**Assignment**
Please output exactly the lines that run from the line with "predicts that Ba2NI" through the final line of the data, inclusive, and nothing more.
Segment Open
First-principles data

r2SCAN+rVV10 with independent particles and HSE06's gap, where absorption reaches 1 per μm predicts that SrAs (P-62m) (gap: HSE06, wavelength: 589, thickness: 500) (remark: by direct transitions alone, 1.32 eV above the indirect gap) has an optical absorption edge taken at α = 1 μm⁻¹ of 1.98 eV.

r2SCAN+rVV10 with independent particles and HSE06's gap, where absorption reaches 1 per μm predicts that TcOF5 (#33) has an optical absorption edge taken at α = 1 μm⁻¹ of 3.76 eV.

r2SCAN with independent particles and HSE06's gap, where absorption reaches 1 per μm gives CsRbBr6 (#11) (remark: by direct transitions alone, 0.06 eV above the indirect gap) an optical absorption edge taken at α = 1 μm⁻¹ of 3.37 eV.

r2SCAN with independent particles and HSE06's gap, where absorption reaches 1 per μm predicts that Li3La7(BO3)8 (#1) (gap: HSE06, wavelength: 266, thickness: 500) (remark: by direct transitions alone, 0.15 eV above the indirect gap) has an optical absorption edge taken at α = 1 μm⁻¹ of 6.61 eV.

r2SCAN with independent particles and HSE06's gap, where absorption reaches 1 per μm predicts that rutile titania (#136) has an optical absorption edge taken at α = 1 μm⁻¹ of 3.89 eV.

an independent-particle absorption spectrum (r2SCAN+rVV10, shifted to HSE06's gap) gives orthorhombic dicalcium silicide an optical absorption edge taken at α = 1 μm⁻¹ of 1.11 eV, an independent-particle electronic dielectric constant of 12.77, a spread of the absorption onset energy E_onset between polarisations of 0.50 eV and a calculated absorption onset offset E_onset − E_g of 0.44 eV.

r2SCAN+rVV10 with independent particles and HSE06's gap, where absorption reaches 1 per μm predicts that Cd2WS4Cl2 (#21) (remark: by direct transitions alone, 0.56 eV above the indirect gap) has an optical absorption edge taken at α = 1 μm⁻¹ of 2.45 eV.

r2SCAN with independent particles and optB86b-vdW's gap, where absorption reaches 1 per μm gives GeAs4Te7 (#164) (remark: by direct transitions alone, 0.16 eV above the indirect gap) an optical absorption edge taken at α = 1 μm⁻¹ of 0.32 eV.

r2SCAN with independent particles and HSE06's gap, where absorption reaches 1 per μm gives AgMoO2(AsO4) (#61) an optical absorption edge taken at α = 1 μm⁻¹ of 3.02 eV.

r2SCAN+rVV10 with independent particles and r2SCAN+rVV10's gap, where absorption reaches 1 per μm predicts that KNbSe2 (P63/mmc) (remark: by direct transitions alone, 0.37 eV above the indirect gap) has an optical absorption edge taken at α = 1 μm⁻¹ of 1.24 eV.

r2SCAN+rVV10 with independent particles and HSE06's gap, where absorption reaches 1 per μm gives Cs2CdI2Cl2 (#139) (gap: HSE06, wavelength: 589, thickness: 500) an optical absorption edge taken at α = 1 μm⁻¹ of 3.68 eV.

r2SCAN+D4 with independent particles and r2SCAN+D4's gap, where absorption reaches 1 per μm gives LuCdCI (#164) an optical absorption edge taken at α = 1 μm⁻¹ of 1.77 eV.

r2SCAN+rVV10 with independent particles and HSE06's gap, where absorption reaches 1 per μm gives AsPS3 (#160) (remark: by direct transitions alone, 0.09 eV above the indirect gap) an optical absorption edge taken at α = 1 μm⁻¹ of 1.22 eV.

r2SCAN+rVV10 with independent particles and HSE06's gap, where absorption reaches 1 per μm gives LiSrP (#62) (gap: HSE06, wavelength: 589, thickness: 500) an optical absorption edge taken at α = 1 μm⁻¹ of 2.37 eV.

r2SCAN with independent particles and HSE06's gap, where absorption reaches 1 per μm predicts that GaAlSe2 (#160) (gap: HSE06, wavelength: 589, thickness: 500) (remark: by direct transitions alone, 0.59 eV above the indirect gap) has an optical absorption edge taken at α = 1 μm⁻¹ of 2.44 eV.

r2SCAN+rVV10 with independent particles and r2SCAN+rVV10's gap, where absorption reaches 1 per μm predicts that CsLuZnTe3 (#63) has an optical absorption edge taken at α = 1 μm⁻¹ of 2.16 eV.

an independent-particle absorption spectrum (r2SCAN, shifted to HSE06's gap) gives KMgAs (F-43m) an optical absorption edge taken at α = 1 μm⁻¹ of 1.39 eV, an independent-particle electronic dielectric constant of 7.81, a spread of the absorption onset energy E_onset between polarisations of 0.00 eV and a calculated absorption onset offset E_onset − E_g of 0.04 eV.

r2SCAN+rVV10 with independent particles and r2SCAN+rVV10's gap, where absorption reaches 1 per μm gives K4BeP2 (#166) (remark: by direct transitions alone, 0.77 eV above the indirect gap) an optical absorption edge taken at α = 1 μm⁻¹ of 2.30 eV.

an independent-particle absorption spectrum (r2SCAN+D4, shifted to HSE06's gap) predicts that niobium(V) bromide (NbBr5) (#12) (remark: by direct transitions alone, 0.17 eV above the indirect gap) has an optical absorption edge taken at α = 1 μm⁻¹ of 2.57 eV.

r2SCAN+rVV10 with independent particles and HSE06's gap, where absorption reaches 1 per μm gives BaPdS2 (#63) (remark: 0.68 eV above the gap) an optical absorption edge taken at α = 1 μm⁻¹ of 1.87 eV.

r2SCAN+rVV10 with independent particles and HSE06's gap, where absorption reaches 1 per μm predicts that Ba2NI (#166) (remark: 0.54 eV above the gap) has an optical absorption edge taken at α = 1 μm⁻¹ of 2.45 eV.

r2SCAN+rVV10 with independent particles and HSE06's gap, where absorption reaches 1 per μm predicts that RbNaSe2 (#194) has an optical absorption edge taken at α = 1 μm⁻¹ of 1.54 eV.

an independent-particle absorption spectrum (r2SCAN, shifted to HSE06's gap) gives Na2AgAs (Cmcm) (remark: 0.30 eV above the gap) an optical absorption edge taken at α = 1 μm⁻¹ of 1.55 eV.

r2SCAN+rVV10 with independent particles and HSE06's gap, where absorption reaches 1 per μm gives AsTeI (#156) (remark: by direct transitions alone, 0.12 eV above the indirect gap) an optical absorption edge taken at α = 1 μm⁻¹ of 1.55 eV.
Segment Closed
**Solution for this problem**
r2SCAN+rVV10 with independent particles and HSE06's gap, where absorption reaches 1 per μm predicts that Ba2NI (#166) (remark: 0.54 eV above the gap) has an optical absorption edge taken at α = 1 μm⁻¹ of 2.45 eV.

r2SCAN+rVV10 with independent particles and HSE06's gap, where absorption reaches 1 per μm predicts that RbNaSe2 (#194) has an optical absorption edge taken at α = 1 μm⁻¹ of 1.54 eV.

an independent-particle absorption spectrum (r2SCAN, shifted to HSE06's gap) gives Na2AgAs (Cmcm) (remark: 0.30 eV above the gap) an optical absorption edge taken at α = 1 μm⁻¹ of 1.55 eV.

r2SCAN+rVV10 with independent particles and HSE06's gap, where absorption reaches 1 per μm gives AsTeI (#156) (remark: by direct transitions alone, 0.12 eV above the indirect gap) an optical absorption edge taken at α = 1 μm⁻¹ of 1.55 eV.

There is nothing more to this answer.